**THE TASK**
Of the lines below, write out exactly those from the line with "Si 2.816 5.239 11.248" through the line with "F 6.829 9.318 13.885", both included, and skip the rest.

*** RECORDS SUPPLIED Section Begins ***

Relaxed surfaces of BaSiF6 (F-43m)

Miller indices refer to the conventional cell with roughly a = 8.0 Å. A slab's termination, or an adsorbate's site, needn't be the most stable one. Unless it was free, the lattice is the bulk crystal's, which may come from another functional.

A (110) slab (4 Ba, 24 F and 4 Si atoms), relaxed in r2SCAN:
32
Lattice="5.6313 0 0 0 7.9638 0 0 0 26.6421" pbc="T T F"
F 1.227 7.857 7.925
F 4.405 7.857 7.925
Si 0 0.015 9.041
F 0 1.672 9.082
F 0 6.247 9.171
Ba 2.816 6.143 9.29
F 1.191 0.016 10.309
F 4.44 0.016 10.309
F 1.623 4.025 10.726
F 4.008 4.025 10.726
Ba 0 1.979 11.849
F 2.816 2.295 11.882
Si 2.816 3.984 11.936
F 2.816 5.686 11.975
F 1.617 3.961 13.121
F 4.014 3.961 13.121
F 1.199 7.943 13.521
F 4.432 7.943 13.521
Si 0 0.002 14.707
F 0 1.704 14.667
Ba 2.816 5.961 14.793
F 0 6.277 14.761
F 1.192 0.043 15.916
F 4.439 0.043 15.916
F 1.625 3.998 16.333
F 4.007 3.998 16.333
Ba 0 2.161 17.352
F 2.816 2.266 17.471
Si 2.816 3.997 17.601
F 2.816 5.653 17.56
F 1.589 3.875 18.718
F 4.042 3.875 18.718

A (551) slab (10 Ba, 60 F and 10 Si atoms), relaxed in r2SCAN with the first 32 atoms held:
80
Lattice="5.6313 0 0 2.8156 20.1077 0 0 0 28.2081" pbc="T T F"
F 5.631 19.025 12.194
F 4.434 9.295 12.361
F 6.829 9.295 12.361
Si 5.631 17.348 12.431
F 1.618 5.293 12.502
F 4.013 5.293 12.502
Ba 2.816 15.377 12.71
F 5.631 15.671 12.668
F 5.631 11.139 13.309
F 1.198 1.409 13.476
F 4.434 1.409 13.476
Si 5.631 9.462 13.546
F 4.434 17.516 13.617
F 6.829 17.516 13.617
Ba 2.816 7.491 13.825
F 5.631 7.785 13.784
F 5.631 3.254 14.424
F 4.013 13.632 14.591
F 7.249 13.632 14.591
Si 5.631 1.577 14.662
F 4.434 9.63 14.732
F 6.829 9.63 14.732
Ba 5.631 19.713 14.94
F 2.816 20.008 14.899
F 2.816 15.476 15.54
F 1.618 5.746 15.706
F 4.013 5.746 15.706
F 1.198 1.745 15.847
F 4.434 1.745 15.847
Si 2.816 13.799 15.777
F 2.816 12.122 16.014
Ba 5.631 11.828 16.056
F 1.222 0.419 7.893
F 4.41 0.419 7.893
F 5.631 2.368 8.733
Si 5.631 0.737 8.98
F 4.039 12.77 9.115
F 7.223 12.77 9.115
F 2.816 19.15 9.395
Ba 5.631 19.105 9.456
F 1.596 5.122 10.131
F 4.035 5.122 10.131
F 2.816 14.662 10.073
F 1.191 0.943 10.226
F 4.44 0.943 10.226
Si 2.816 13.011 10.219
F 2.816 11.301 10.527
Ba 5.631 11.196 10.576
Si 2.816 5.239 11.248
F 2.816 6.924 11.248
Ba 5.631 3.286 11.292
F 4.434 17.179 11.252
F 6.828 17.179 11.252
F 2.816 3.526 11.43
F 4.008 13.147 11.472
F 7.255 13.147 11.472
F 2.816 7.56 16.706
F 4.44 18.032 16.83
F 6.823 18.032 16.83
Ba 5.631 3.974 16.873
Si 2.816 5.885 16.894
F 4.008 13.977 16.973
F 7.255 13.977 16.973
F 2.816 4.196 17.103
F 5.631 19.841 17.824
F 4.441 10.1 17.94
F 6.821 10.1 17.94
F 1.619 6.01 18.096
F 4.012 6.01 18.096
Ba 2.816 16.348 18.061
Si 5.631 18.206 18.077
F 5.631 16.468 18.191
F 5.631 11.912 18.93
Ba 2.816 8.479 19.19
Si 5.631 10.287 19.185
F 4.406 18.231 19.209
F 6.857 18.231 19.209
F 5.631 8.537 19.306
F 4.408 10.303 20.32
F 6.855 10.303 20.32

A (331) slab (6 Ba, 36 F and 6 Si atoms), relaxed in r2SCAN with the first 21 atoms held:
48
Lattice="5.6313 0 0 2.8156 12.2731 0 0 0 27.2665" pbc="T T F"
Ba 5.631 2.584 11.349
F 4.434 8.769 11.554
F 6.829 8.769 11.554
F 1.618 4.796 12.058
F 4.013 4.796 12.058
F 5.631 10.692 12.331
Si 5.631 9.043 12.72
F 5.631 7.395 13.108
Ba 2.816 7.105 13.176
F 1.198 1.017 13.381
F 4.434 1.017 13.381
F 4.434 9.318 13.885
F 6.829 9.318 13.885
F 5.631 2.94 14.158
Si 5.631 1.292 14.547
F 2.816 11.917 14.935
Ba 5.631 11.627 15.004
F 1.618 5.539 15.208
F 4.013 5.539 15.208
F 1.198 1.567 15.712
F 4.434 1.567 15.712
F 4.036 11.896 8.027
F 7.227 11.896 8.027
F 5.631 1.572 8.856
Si 2.816 12.222 9.116
F 2.816 10.525 9.537
Ba 5.631 10.478 9.543
F 1.593 4.217 9.769
F 4.038 4.217 9.769
F 1.192 0.155 10.36
F 4.439 0.155 10.36
F 2.816 6.204 10.594
Si 2.816 4.536 10.823
F 2.816 2.874 11.339
F 2.816 7.439 16.043
Si 2.816 5.788 16.375
Ba 5.631 3.908 16.518
F 2.816 4.125 16.744
F 4.441 10.156 17.09
F 6.822 10.156 17.09
F 1.619 6.022 17.565
F 4.013 6.022 17.565
F 5.631 12.027 17.972
Si 5.631 10.421 18.319
Ba 2.816 8.602 18.407
F 5.631 8.68 18.547
F 4.407 10.503 19.453
F 6.856 10.503 19.453

A (210) slab (6 Ba, 36 F and 6 Si atoms), relaxed in r2SCAN with the first 19 atoms held:
48
Lattice="7.9638 0 0 -3.9819 8.9039 0 0 0 26.9761" pbc="T T F"
F 0 4.319 11.462
F 3.982 1.515 11.953
Ba 1.991 6.233 12.086
F 0 2.047 12.219
F 0 8.146 12.71
Si 0 3.562 12.976
F 1.694 3.562 12.976
F 6.27 3.562 12.976
F 3.982 7.881 13.242
F 0 5.076 13.734
Ba 1.991 0.89 13.867
F 3.982 5.608 14
F 0 2.804 14.491
F -2.288 7.123 14.757
F 2.288 7.123 14.757
Si 3.982 7.123 14.757
F 3.982 2.538 15.023
F 3.982 8.638 15.515
Ba -1.991 4.452 15.648
F 4.054 6.352 8.006
F 4.09 3.942 8.586
Ba -2.652 8.532 8.912
F -0.323 1.36 8.998
F 2.317 5.419 9.418
Si 3.977 5.394 9.396
F -2.291 5.464 9.498
F 3.822 0.79 9.681
Ba 5.962 2.731 10.29
F 3.937 6.895 10.333
F -0.126 7.428 10.432
F 3.96 4.575 10.903
F 5.625 0 11.1
Si 3.944 0.005 11.193
F 2.221 0.05 11.307
F 4.006 0.274 15.758
F 3.977 6.385 16.283
F 2.276 1.746 16.487
F 5.686 1.812 16.514
Si 3.931 1.829 16.574
F 0.136 6.018 17.192
F 3.996 3.334 17.254
Ba 1.942 8.169 17.293
F 4.037 1 18.02
F -1.203 4.411 18.133
Si -0.08 5.487 18.765
F 1.111 6.625 19.181
F 0.783 4.311 19.377
F -1.179 6.252 19.611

*** RECORDS SUPPLIED Section Ends ***

**OUTPUT**
Si 2.816 5.239 11.248
F 2.816 6.924 11.248
Ba 5.631 3.286 11.292
F 4.434 17.179 11.252
F 6.828 17.179 11.252
F 2.816 3.526 11.43
F 4.008 13.147 11.472
F 7.255 13.147 11.472
F 2.816 7.56 16.706
F 4.44 18.032 16.83
F 6.823 18.032 16.83
Ba 5.631 3.974 16.873
Si 2.816 5.885 16.894
F 4.008 13.977 16.973
F 7.255 13.977 16.973
F 2.816 4.196 17.103
F 5.631 19.841 17.824
F 4.441 10.1 17.94
F 6.821 10.1 17.94
F 1.619 6.01 18.096
F 4.012 6.01 18.096
Ba 2.816 16.348 18.061
Si 5.631 18.206 18.077
F 5.631 16.468 18.191
F 5.631 11.912 18.93
Ba 2.816 8.479 19.19
Si 5.631 10.287 19.185
F 4.406 18.231 19.209
F 6.857 18.231 19.209
F 5.631 8.537 19.306
F 4.408 10.303 20.32
F 6.855 10.303 20.32

A (331) slab (6 Ba, 36 F and 6 Si atoms), relaxed in r2SCAN with the first 21 atoms held:
48
Lattice="5.6313 0 0 2.8156 12.2731 0 0 0 27.2665" pbc="T T F"
Ba 5.631 2.584 11.349
F 4.434 8.769 11.554
F 6.829 8.769 11.554
F 1.618 4.796 12.058
F 4.013 4.796 12.058
F 5.631 10.692 12.331
Si 5.631 9.043 12.72
F 5.631 7.395 13.108
Ba 2.816 7.105 13.176
F 1.198 1.017 13.381
F 4.434 1.017 13.381
F 4.434 9.318 13.885
F 6.829 9.318 13.885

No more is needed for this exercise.